### [REQUIRED ACTION]
Please transcribe the data that follows exactly, from its first line through the line that contains "# A fitted model's".

### [PROVIDED DATA]
ML-r2SCAN+rVV10 gives ordered Mg0.75Cd0.25Si (#221) a cohesive energy of 3.06 eV per atom.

# A fitted model's guesses for possibly hypothetical materials (not simulated directly)

When C2/m TaTe2(20-1) on F-43m GaAs(110) is calculated with ML-r²SCAN+rVV10 (remark: this method failed a lab check), the work of separation W<sub>sep</sub> is 0.26 J/m2.

When triclinic Ag<sub>2</sub>TiCs<sub>2</sub>GeF<sub>12</sub> in P1 is calculated with ML-DFT-r2SCAN, the E<sub>f</sub> is -2.77 eV/atom.

We ran ML-DFT-HSE06 on tetragonal V<sub>2</sub>FeK<sub>2</sub>O<sub>7</sub> (001) in P-42<sub>1</sub>m (from the bulk band edges) and found that its ionization potential is 3.68 eV.

When amorphous Se<sub>0.29</sub>Si<sub>0.27</sub>As<sub>0.27</sub>Ge<sub>0.17</sub> is calculated with an ML model of a learned potential, the density is 4.01 g/cm3.

We ran ML-r²SCAN+rVV10 on monolayer WSe2 on Zn(10-10) and found that its rigid work of separation is 0.40 J/m2.

We ran ML-DFT-r2SCAN on amorphous Ni<sub>0.49</sub>B<sub>0.39</sub>Nb<sub>0.09</sub>Fe<sub>0.03</sub> (remark: a learned potential made the glass; the modulus is about 15% above a fully relaxed glass's) and found that its modulus of elasticity in tension is 187 GPa.

We ran ML-r²SCAN+rVV10 on SiGe(110) (F-43m)/CsAlF<sub>4</sub>(001) (P4/mbm) (remark: this method failed a lab check) and found that its work of separation W<sub>sep</sub> is 0.12 J/m2.

We ran ML-DFT-r2SCAN on RbTaV2O8 in P2/c and found that its estimated electronic band gap is 3.01 eV.

When SnTe(100) (Fm-3m) with a MoC(10-10) (P-6m2) overlayer is calculated with ML-r²SCAN+rVV10 with HSE06 band edges (remark: this method failed a lab check), the electron Schottky barrier is 0.41 eV.

When tetragonal NbMoGaO<sub>6</sub> (110) in P4<sub>2</sub>nm (from the bulk band edges) is calculated with ML-DFT-HSE06, the ionization potential is 6.52 eV.

When triclinic Zn<sub>2</sub>Hg<sub>2</sub>Te<sub>3</sub>Se in P1 is calculated with ML-r²SCAN+rVV10, the E<sub>f</sub> is -0.37 eV/atom.

When monoclinic FeNbMn<sub>2</sub>Sr<sub>6</sub>O<sub>13</sub> in C2/c is calculated with ML-DFT-r2SCAN (remark: without LO-TO splitting), the maximum zone-center phonon frequency (no LO-TO splitting) is 765 cm^-1.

| Compound | Space group | System | Functional | Result |
|---|---|---|---|---|
| monoclinic CoO2H2 | C2/m | for T = 300 K | ML-r²SCAN | isotope-pure lattice thermal conductivity (LTC) 11.9 W/(m·K) |
| monoclinic Tl2GeS3 | P21/c | temperature: 300 | ML-r2SCAN+rVV10 | average lattice thermal conductivity κL at room temperature without isotope scattering (Boltzmann transport equation, r2SCAN) 0.40 W/(m·K) |
| triclinic ordered Cd0.5Hg0.5Sn0.5Ge0.5AsP | P-1 | for T = 300 K | ML-r²SCAN | isotope-pure lattice thermal conductivity (LTC) 2.31 W/(m·K) |
| K5Tl10As16P8 | C2/m | - | ML-r²SCAN | average lattice thermal conductivity κL at room temperature without isotope scattering (Boltzmann transport equation, r2SCAN) 0.38 W/(m·K) |
| orthorhombic Mg4GeRuO8 | Cmc21 | temperature: 300 | ML-r2SCAN+rVV10 | average lattice thermal conductivity κL at room temperature without isotope scattering (Boltzmann transport equation, r2SCAN) 8.0 W/(m·K) |
| triclinic MnCa20Sb7As4P3 | P-1 | for T = 300 K | ML-r2SCAN+rVV10 | isotope-pure lattice thermal conductivity (LTC) 1.16 W/(m·K) |
| MgAl2GeAs4 | I-42m | at 300 K | ML-r²SCAN | isotope-pure lattice thermal conductivity (LTC) 28.8 W/(m·K) |
| NdRhTe | F-43m | temperature: 300 | ML-r2SCAN+rVV10 | average lattice thermal conductivity κL at room temperature without isotope scattering (Boltzmann transport equation, r2SCAN) 4.1 W/(m·K) |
Approximate values from a learned model for possibly hypothetical materials (not calculations)

Crystal	Space group	Theory	Remark	Result
lanthanum yttrium indium nitride (LaY₂InN)	#123	ML-r2SCAN	-	bulk modulus 83 GPa
Na₃Al₃Te₂O₁₂	#2	ML-r2SCAN+U	-	bulk modulus 111 GPa
La17GdO24Br6	P2/m	ML-r2SCAN	without LO-TO splitting	top optical phonon 570 cm-1
glassy Ta₀.₅₄Si₀.₃₆Nb₀.₁O₂.₃₂	-	ML-r2SCAN	a learned potential made the glass	static dielectric constant 11.4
strontium gallium tin hydride (SrGaSnH) (P3m1), hydrogen-site vacancy (V_H)
functional: ML-DD-RSH-CAM
remark: further charges may be stable
(0/+1) thermodynamic transition level above the valence band edge: 0.3 eV

tantalum nickel selenide (Ta2Ni3Se8) (Pbam), nickel self-interstitial (Ni_i)
functional: ML-r²SCAN with HSE06 band edges
remark: further charges may be stable
(0/+1) thermodynamic transition level above the valence band edge: 0.7 eV

calcium platinum tin oxide (Ca2PtSnO6) (P2_1/c), substitutional silver impurity at the tin site (Ag_Sn)
functional: ML-r²SCAN with HSE06 band edges
remark: further charges may be stable
(0/+1) thermodynamic transition level above the valence band edge: 0.5 eV

ZrSeS (R3m), hydrogen at an interstitial site (H_i)
functional: ML-HSE06 hybrid DFT
remark: further charges may be stable
(0/+1) thermodynamic transition level above the valence band edge: 1.3 eV

V2O5 (Pmmn), Cr on V's site
functional: ML-HSE06 hybrid DFT
remark: further charges may be stable
(0/+1) thermodynamic transition level above the valence band edge: 1.2 eV

Na2PtSe2 (Cmc21), Br on Se's site
functional: ML-r²SCAN with HSE06 band edges
remark: further charges may be stable
(0/+1) thermodynamic transition level above the valence band edge: 1.2 eV

rubidium beryllium phosphide (RbBe4P3) (P4/mmm), rubidium-site vacancy (V_Rb)
functional: ML-HSE06 hybrid DFT
remark: further charges may be stable
(0/+1) thermodynamic transition level above the valence band edge: 0.0 eV

BeGeAs2 (I-42d), As vacancy
functional: ML-DD-RSH-CAM
remark: further charges may be stable
(0/+1) thermodynamic transition level above the valence band edge: 0.2 eV

Lu2(HPO3)3·H2O (P2_1/c), oxygen self-interstitial (O_i)
functional: ML-DD-RSH-CAM
remark: further charges may be stable
(0/+1) thermodynamic transition level above the valence band edge: 2.7 eV

Pb2N2S (Cmc2_1), nitrogen-on-sulfur antisite (N_S)
functional: ML-PBE0
remark: further charges may be stable
(0/+1) thermodynamic transition level above the valence band edge: 0.2 eV

beryllium zinc selenide (BeZnSe2) (I-42d), selenium self-interstitial (Se_i)
functional: ML-r²SCAN+rVV10 with HSE06 band edges
remark: further charges may be stable
(0/+1) thermodynamic transition level above the valence band edge: 0.6 eV

K2NaAlGeS5 (C2/c), sulfur-site vacancy (V_S)
functional: ML-r²SCAN+rVV10 with HSE06 band edges
remark: further charges may be stable
(0/+1) thermodynamic transition level above the valence band edge: 1.0 eV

# Output of a DFT surrogate

According to ML-DFT (r2SCAN), Sr₂Au₃Si in Cm, #8 has an elastic stiffness constant C66 of 23.4 GPa. At the ML-DFT (r2SCAN) level, Na₂MgSiO₄ in Pna2₁, #33 shows a Frohlich coupling strength for holes of 11.2. At the ML-DFT (r2SCAN) level, La2Ni5Sb3 in P4/mbm shows a Debye velocity of 2.45 km/s. At the ML-DFT (r2SCAN) level, Zr₄AlMoC₂S₃ in P6̄m2, #187 shows a ratio of absorption cross-section to particle volume for a small sphere suspended in water at wavelengths of 700 to 1350 nm of 5.96 μm²/μm³.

Predictions of a model fitted to DFT (not first-principles results).

| Formula | Space group | System | Method | Surface energy [J/m²] |
|---|---|---|---|---|
| In₃W₅Mn₂(215) surface | P4/mmm, tetragonal | - | ML-r2SCAN meta-GGA | 1.57 |
| K3Nb3O6(BO3)2 | P-62m | (10-10) surface | ML-r2SCAN meta-GGA | 1.02 |
| Ba₆YSnPbO(103̄) surface | P2, monoclinic | - | ML-r2SCAN meta-GGA | 0.43 |
| CdSnAsP(013) surface | I2₁2₁2₁, orthorhombic | - | ML-r2SCAN+rVV10 | 0.78 |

Rb4LiP2IO7 [P6_3/mmc]
functional: ML-DFT-HSE06
predicted bandgap: 4.76 eV

Ag2Al2TeS3 [C2]
functional: ML-HSE06+D3
predicted bandgap: 2.67 eV

MgBe7Sn8P16 [I-4]
functional: ML-HSEsol
predicted bandgap: 1.66 eV

Rb6Te12Ir2Se3 [Pbcm]
functional: ML-DFT-HSE06
predicted bandgap: 1.28 eV

TiWNb4Al2 [P4/mmm]
functional: ML-DFT-HSE06
predicted bandgap: 0.00 eV

CrMn2As4 [C2/m]
functional: ML-DFT-HSE06
predicted bandgap: 0.00 eV

Gd3InS6 [Cmc2_1]
functional: ML-DFT-HSE06
predicted bandgap: 2.96 eV

IrSCl [I-42m]
functional: ML-DFT-HSE06
predicted bandgap: 2.16 eV

Na3LiSr4Al4P8 [P1]
functional: ML-DFT-HSE06
predicted bandgap: 2.10 eV

CsYTe2 [Immm]
functional: ML-DFT-HSE06
predicted bandgap: 1.89 eV

K2RbZnRh3O7 [P1]
functional: ML-DFT-HSE06
predicted bandgap: 2.88 eV

C8H6BrNO3 [P-1]
functional: ML-DFT-HSE06
predicted bandgap: 3.18 eV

{"formula": "monoclinic barium cobaltite", "sg": "C2/m, #12", "xc": "ML-DFT-r2SCAN", "formation energy [eV atom⁻¹]": -1.96}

### [TASK ANSWER]
ML-r2SCAN+rVV10 gives ordered Mg0.75Cd0.25Si (#221) a cohesive energy of 3.06 eV per atom.

# A fitted model's guesses for possibly hypothetical materials (not simulated directly)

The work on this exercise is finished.